There is one span to output from the data below: the lines starting at the line with "ML-r²SCAN+rVV10 run on TeS7Br2" and ending at the line with "ML-r²SCAN+rVV10 with HSE06 band edges run on cubic". Output it exactly, ends included, nothing more.

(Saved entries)
========
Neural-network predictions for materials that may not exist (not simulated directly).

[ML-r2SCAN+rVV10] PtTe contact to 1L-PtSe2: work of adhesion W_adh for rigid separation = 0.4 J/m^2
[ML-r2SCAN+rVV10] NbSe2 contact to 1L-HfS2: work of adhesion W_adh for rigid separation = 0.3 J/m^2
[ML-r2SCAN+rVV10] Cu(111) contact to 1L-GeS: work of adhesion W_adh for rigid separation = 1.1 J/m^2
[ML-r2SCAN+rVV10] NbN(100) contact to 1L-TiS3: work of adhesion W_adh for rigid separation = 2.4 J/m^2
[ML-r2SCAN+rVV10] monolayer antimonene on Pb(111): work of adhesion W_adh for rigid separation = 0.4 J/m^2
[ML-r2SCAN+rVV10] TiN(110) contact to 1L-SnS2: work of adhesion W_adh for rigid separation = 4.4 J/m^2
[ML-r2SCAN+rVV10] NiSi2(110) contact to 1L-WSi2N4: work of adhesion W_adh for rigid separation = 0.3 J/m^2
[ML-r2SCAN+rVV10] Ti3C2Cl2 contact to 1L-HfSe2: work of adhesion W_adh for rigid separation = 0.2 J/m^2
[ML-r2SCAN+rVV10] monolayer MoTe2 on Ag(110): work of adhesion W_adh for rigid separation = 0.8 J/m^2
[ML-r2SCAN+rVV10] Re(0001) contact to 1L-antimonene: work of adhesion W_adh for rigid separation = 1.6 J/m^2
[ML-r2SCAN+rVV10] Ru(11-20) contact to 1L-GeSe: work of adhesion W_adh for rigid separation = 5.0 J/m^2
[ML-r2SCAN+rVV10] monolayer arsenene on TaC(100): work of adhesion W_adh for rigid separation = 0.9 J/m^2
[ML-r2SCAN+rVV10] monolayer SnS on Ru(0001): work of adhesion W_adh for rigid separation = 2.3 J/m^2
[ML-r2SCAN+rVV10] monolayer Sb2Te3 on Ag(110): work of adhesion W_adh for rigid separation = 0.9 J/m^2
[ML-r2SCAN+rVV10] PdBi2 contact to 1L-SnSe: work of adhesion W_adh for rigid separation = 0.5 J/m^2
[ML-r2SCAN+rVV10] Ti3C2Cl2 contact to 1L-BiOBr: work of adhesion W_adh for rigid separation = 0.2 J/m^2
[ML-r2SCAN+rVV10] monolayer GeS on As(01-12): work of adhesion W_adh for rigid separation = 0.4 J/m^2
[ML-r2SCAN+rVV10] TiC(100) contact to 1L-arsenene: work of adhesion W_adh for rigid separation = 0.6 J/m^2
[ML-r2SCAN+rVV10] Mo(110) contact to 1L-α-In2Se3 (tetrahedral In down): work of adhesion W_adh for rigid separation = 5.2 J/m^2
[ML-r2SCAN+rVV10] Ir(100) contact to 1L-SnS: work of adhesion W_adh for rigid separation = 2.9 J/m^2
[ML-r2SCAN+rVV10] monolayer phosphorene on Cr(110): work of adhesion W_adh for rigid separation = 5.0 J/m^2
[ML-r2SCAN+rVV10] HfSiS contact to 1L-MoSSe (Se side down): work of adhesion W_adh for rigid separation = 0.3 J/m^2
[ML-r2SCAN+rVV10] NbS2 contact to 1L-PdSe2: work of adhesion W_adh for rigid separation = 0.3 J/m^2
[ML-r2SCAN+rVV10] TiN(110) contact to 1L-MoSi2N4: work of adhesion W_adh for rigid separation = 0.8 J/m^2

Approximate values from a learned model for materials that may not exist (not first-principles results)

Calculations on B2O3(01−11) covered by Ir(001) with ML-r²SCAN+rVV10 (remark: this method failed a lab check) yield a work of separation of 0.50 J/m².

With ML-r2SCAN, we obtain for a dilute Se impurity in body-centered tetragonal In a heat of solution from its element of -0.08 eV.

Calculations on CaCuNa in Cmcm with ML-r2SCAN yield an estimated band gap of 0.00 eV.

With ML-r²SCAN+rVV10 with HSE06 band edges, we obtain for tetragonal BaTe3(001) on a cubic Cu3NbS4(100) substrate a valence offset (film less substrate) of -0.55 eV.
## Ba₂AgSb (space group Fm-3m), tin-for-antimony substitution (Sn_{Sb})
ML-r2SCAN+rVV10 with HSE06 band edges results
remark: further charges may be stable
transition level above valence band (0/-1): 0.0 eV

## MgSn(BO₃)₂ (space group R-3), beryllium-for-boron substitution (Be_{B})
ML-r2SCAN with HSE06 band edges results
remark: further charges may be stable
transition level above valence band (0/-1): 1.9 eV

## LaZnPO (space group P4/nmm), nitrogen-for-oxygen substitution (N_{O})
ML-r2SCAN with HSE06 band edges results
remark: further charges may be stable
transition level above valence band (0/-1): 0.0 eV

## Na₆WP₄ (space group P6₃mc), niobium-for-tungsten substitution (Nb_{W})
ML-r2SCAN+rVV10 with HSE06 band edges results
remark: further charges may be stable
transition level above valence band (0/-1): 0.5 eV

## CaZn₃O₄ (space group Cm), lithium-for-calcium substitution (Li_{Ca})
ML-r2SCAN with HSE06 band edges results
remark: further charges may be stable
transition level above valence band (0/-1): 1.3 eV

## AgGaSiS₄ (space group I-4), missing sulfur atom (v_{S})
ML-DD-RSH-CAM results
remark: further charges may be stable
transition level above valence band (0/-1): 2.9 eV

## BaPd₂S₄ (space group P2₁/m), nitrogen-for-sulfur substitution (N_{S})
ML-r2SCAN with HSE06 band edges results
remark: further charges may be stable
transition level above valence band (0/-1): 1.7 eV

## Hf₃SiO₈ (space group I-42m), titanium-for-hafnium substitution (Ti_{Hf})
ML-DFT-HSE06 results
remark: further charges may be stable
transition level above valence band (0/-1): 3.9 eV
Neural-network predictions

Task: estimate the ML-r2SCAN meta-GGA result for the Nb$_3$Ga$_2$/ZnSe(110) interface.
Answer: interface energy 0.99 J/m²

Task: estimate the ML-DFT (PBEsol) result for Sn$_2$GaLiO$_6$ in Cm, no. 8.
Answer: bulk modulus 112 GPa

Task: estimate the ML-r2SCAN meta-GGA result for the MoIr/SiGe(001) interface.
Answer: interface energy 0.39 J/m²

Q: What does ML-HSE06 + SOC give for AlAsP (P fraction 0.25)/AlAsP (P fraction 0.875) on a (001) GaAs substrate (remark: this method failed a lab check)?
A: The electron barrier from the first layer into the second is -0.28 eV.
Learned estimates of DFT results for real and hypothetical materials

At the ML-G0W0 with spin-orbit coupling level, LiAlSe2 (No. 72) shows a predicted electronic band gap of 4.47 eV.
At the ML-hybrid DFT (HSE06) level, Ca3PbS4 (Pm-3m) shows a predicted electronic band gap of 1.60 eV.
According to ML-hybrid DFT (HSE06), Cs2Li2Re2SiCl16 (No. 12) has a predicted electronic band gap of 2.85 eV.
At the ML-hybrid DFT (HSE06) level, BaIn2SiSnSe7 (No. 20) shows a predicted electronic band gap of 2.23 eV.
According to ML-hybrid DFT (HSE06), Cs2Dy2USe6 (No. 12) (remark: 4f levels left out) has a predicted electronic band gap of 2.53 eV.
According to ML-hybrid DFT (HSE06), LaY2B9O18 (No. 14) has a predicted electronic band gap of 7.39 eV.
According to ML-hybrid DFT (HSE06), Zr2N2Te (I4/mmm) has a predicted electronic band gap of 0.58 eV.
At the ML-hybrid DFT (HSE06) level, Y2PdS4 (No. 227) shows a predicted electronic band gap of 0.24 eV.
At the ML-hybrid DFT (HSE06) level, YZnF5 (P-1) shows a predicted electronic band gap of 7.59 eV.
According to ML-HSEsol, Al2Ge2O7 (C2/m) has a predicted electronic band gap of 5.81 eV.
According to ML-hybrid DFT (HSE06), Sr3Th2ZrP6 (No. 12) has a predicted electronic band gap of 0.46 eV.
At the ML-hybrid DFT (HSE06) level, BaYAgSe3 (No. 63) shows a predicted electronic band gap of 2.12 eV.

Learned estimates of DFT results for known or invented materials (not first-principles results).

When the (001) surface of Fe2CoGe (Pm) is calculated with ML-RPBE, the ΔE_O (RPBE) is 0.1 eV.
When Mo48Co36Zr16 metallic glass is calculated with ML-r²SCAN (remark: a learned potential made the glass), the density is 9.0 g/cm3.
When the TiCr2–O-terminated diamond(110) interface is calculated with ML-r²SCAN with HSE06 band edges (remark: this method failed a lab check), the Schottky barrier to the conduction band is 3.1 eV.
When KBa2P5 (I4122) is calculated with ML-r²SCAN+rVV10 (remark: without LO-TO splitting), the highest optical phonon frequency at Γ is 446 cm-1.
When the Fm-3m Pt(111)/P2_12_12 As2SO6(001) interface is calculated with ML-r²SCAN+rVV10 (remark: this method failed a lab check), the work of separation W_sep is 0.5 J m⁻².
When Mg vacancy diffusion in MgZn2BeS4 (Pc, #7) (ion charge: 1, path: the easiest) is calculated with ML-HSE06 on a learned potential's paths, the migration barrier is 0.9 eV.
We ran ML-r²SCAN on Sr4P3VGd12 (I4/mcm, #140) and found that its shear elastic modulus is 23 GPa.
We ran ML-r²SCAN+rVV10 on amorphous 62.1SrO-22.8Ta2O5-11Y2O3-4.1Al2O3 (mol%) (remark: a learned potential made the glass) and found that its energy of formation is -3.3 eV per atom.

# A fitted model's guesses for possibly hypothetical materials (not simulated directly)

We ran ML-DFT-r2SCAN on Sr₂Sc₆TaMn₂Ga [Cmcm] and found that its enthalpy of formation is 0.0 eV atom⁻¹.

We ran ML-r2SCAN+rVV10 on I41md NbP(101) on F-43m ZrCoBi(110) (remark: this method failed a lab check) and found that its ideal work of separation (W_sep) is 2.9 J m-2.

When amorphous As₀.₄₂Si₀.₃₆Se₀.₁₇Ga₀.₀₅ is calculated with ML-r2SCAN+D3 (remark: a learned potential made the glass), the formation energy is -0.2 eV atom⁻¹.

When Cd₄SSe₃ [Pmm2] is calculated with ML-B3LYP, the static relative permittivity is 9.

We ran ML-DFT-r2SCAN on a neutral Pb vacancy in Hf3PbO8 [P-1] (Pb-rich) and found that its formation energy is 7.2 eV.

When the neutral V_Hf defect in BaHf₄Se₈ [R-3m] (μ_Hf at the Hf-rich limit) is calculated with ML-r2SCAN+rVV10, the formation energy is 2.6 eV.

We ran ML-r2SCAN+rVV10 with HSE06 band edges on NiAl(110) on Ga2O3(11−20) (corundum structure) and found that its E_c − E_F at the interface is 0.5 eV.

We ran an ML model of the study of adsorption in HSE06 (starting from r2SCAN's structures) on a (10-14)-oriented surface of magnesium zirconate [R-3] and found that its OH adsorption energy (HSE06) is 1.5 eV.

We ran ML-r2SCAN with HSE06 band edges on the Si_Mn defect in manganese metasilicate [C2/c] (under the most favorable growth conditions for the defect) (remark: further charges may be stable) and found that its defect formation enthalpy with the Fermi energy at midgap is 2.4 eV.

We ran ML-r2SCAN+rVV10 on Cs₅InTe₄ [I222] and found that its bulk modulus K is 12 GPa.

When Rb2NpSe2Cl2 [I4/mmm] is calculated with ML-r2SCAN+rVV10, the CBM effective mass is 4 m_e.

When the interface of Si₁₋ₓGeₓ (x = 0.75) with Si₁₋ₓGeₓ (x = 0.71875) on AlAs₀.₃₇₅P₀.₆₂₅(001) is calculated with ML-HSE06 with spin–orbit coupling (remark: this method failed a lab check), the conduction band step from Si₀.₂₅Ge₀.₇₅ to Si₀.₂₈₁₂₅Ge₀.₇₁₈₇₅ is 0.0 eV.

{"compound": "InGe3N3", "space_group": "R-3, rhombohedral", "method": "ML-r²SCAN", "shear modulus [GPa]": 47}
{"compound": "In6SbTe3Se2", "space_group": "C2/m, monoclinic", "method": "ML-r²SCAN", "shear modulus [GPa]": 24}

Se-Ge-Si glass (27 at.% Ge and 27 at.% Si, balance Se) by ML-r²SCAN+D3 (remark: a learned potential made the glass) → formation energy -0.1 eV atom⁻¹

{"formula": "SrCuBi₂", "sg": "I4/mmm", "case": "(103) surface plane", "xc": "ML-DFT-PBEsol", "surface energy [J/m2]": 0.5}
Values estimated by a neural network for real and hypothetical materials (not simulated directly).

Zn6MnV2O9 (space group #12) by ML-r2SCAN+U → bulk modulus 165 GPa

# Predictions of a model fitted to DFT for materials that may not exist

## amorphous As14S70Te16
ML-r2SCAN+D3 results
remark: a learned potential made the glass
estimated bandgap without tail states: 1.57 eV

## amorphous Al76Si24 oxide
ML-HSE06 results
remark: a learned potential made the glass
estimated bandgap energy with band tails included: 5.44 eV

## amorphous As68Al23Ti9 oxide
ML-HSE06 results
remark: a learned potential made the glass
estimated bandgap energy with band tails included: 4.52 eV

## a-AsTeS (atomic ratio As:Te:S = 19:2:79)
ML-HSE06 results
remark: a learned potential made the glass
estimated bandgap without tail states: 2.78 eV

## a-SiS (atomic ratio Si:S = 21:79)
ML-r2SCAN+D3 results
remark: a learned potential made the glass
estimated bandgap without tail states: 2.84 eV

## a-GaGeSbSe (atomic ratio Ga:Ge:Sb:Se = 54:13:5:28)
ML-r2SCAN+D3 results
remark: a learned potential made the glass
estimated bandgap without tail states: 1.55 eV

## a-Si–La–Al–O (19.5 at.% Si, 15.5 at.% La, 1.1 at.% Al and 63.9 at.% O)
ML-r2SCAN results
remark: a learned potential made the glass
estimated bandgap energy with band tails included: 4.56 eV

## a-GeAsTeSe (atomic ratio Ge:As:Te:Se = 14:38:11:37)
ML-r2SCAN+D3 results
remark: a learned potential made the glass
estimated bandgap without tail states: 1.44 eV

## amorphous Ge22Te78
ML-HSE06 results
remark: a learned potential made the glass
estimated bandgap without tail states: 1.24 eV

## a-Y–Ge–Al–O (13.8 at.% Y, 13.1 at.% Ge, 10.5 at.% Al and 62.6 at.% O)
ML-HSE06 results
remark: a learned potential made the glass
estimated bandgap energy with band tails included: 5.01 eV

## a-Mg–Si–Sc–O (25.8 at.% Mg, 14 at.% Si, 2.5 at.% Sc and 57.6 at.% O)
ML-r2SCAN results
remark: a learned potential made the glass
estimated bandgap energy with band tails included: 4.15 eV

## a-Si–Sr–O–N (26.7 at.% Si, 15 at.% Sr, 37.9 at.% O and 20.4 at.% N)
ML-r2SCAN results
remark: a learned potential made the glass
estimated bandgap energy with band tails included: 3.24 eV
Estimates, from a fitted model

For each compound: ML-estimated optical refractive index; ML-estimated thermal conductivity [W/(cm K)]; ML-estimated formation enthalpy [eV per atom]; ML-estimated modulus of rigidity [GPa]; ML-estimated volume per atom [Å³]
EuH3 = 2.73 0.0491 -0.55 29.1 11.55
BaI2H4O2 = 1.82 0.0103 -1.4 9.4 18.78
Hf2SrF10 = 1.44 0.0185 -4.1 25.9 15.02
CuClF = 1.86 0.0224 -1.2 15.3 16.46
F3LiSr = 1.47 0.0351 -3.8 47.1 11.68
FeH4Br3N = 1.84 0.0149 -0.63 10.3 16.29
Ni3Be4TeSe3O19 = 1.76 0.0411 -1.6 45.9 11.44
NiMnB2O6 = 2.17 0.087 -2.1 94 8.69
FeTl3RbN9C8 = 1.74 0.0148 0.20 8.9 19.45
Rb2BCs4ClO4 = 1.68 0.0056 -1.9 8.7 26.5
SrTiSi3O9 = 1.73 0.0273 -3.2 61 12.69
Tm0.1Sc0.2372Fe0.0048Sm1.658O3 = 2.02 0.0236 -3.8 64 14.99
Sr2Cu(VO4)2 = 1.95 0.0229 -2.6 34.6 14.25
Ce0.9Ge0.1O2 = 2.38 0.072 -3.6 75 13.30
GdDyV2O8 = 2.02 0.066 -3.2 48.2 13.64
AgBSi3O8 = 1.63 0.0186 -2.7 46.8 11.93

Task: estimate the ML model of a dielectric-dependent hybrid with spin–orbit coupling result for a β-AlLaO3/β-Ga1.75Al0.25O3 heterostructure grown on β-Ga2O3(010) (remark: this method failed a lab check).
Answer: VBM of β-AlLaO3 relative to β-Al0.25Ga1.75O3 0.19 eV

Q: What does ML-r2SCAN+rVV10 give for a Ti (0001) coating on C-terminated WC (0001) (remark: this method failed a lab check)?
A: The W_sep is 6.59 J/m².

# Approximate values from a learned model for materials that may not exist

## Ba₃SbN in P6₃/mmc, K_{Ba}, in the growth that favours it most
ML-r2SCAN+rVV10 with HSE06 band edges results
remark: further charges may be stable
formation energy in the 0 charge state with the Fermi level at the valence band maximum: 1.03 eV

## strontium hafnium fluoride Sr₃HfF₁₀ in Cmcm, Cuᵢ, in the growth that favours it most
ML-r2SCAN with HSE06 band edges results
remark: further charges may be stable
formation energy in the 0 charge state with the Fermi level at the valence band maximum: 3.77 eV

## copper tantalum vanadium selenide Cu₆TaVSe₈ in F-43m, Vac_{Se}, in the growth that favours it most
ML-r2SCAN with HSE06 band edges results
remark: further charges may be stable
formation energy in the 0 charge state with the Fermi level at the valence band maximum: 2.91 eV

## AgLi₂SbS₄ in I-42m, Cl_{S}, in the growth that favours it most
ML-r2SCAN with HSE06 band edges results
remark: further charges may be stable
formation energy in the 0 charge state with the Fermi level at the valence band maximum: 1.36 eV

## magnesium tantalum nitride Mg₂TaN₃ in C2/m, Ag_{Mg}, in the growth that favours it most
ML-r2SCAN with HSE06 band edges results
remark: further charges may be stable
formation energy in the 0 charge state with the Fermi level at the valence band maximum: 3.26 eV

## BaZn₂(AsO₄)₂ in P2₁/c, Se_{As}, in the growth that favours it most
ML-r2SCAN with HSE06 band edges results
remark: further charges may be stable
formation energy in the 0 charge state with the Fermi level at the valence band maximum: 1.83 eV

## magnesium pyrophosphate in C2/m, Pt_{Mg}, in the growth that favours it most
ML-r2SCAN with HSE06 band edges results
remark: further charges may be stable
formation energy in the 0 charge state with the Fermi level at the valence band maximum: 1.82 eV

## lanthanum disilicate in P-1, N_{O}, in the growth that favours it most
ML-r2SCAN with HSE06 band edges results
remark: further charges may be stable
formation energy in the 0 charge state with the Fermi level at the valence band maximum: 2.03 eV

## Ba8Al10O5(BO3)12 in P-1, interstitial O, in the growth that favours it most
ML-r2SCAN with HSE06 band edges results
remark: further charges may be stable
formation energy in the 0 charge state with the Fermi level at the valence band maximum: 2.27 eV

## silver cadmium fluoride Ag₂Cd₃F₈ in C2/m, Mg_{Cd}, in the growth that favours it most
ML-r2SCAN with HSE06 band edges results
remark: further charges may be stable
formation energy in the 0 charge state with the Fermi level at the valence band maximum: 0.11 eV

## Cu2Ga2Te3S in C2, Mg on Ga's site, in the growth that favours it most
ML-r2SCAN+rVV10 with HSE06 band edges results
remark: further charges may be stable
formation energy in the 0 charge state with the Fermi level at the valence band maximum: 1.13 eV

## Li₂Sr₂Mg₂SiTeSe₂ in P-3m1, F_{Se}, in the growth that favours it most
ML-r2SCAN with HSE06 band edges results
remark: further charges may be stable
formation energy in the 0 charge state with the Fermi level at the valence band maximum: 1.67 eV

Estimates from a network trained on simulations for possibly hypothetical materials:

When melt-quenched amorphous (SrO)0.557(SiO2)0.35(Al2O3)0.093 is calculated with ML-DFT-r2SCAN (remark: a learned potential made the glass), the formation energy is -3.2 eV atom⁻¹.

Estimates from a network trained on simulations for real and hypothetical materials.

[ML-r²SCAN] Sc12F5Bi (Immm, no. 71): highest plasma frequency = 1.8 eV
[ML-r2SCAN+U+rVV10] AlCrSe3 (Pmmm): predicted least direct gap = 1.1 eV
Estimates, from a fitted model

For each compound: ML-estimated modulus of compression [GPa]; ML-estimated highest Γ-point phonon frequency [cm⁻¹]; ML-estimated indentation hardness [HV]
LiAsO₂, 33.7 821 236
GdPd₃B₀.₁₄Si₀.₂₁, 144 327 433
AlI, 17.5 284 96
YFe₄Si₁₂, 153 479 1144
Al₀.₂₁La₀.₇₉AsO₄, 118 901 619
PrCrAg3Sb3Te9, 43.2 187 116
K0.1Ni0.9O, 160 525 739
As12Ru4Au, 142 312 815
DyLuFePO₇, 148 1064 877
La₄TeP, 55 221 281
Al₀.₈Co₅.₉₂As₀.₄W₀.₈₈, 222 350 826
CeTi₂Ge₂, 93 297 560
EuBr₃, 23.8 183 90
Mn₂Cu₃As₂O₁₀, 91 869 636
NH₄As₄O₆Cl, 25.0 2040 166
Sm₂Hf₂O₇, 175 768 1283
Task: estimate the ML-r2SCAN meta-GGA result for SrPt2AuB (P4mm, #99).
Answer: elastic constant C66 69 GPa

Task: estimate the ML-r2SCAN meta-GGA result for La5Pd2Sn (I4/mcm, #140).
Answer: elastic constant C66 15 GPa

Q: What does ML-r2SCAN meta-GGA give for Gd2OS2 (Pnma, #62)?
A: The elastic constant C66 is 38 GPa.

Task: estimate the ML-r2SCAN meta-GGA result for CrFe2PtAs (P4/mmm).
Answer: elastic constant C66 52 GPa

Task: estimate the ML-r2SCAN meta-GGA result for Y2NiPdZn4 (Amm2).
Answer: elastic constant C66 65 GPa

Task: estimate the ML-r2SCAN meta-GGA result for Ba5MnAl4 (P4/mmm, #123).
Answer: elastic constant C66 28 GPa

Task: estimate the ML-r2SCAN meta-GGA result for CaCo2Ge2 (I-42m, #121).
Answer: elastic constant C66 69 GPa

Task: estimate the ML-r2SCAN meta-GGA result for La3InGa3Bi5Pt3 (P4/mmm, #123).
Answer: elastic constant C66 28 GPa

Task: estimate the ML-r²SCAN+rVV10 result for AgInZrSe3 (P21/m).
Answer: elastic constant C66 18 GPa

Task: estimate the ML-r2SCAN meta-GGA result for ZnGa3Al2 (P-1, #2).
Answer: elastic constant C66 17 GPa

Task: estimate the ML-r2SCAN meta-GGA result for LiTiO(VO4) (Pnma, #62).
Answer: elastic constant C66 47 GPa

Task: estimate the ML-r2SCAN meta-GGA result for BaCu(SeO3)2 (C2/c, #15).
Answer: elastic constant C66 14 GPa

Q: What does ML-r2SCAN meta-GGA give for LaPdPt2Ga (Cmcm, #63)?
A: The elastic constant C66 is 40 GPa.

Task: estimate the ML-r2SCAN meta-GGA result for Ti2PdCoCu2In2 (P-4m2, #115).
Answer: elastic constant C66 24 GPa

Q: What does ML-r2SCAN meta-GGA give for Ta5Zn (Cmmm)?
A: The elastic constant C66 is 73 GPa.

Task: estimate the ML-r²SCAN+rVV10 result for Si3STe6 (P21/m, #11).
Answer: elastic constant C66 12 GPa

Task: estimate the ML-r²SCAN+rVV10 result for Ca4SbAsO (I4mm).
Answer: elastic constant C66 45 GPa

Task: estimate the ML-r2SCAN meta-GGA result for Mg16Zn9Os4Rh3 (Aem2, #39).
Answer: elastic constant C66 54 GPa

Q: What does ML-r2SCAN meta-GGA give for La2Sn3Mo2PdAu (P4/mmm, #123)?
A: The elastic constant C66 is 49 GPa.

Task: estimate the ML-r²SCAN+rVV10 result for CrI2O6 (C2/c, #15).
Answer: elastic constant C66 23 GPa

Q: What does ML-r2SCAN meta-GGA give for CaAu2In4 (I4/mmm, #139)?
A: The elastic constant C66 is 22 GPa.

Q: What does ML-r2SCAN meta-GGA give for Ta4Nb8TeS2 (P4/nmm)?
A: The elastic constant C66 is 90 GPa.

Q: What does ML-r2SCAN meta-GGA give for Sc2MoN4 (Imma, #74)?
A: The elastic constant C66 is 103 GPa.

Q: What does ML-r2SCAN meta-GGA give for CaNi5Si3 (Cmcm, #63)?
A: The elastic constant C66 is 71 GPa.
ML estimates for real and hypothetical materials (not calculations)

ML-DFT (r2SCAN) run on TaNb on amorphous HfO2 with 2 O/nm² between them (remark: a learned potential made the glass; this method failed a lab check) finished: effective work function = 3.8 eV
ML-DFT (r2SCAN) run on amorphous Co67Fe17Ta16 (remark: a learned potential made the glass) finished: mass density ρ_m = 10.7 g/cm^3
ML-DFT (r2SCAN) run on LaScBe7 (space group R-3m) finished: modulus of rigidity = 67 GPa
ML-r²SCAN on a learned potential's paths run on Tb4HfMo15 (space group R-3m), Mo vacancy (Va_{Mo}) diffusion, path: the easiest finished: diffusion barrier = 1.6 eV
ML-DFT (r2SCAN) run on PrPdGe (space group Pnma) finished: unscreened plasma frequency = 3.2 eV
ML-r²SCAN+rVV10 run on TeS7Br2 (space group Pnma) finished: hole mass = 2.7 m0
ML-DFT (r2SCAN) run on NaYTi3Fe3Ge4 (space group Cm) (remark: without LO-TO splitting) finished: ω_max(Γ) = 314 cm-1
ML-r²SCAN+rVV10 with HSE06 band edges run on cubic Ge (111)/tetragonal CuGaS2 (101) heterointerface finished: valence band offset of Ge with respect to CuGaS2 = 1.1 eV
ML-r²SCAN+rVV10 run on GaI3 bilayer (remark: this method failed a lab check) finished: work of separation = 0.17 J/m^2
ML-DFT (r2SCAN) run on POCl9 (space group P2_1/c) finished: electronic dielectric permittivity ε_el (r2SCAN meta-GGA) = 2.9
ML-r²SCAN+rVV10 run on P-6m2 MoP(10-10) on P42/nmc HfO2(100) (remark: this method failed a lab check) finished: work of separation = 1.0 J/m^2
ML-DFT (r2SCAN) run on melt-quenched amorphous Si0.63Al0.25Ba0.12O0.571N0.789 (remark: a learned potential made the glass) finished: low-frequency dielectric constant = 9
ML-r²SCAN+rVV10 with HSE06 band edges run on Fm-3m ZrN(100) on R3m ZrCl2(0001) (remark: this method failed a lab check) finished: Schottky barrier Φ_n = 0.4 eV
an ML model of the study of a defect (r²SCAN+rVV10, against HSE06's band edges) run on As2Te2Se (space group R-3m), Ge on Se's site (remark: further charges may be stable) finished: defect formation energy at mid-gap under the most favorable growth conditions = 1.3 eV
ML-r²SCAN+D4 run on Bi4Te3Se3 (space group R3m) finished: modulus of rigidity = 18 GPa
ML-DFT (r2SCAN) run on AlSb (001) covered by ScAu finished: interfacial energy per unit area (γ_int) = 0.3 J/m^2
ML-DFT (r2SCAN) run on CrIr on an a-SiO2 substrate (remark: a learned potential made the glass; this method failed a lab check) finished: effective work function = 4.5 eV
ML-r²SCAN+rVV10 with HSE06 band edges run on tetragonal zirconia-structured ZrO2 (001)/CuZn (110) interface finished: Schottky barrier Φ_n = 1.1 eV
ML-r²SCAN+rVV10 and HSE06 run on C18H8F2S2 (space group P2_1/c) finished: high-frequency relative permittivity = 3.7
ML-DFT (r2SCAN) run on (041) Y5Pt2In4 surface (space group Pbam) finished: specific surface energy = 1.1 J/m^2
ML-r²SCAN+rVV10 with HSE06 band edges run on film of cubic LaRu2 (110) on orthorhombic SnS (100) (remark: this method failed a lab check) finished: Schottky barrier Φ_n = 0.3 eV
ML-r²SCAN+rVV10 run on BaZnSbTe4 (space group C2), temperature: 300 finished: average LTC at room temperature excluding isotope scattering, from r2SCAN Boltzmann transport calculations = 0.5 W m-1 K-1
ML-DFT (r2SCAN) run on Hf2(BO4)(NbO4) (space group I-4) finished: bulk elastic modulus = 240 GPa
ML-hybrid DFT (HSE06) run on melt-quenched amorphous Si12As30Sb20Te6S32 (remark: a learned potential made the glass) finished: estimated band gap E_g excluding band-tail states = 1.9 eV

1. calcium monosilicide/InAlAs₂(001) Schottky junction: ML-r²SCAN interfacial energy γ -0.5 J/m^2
========
**The completed task**
ML-r²SCAN+rVV10 run on TeS7Br2 (space group Pnma) finished: hole mass = 2.7 m0
ML-DFT (r2SCAN) run on NaYTi3Fe3Ge4 (space group Cm) (remark: without LO-TO splitting) finished: ω_max(Γ) = 314 cm-1
ML-r²SCAN+rVV10 with HSE06 band edges run on cubic Ge (111)/tetragonal CuGaS2 (101) heterointerface finished: valence band offset of Ge with respect to CuGaS2 = 1.1 eV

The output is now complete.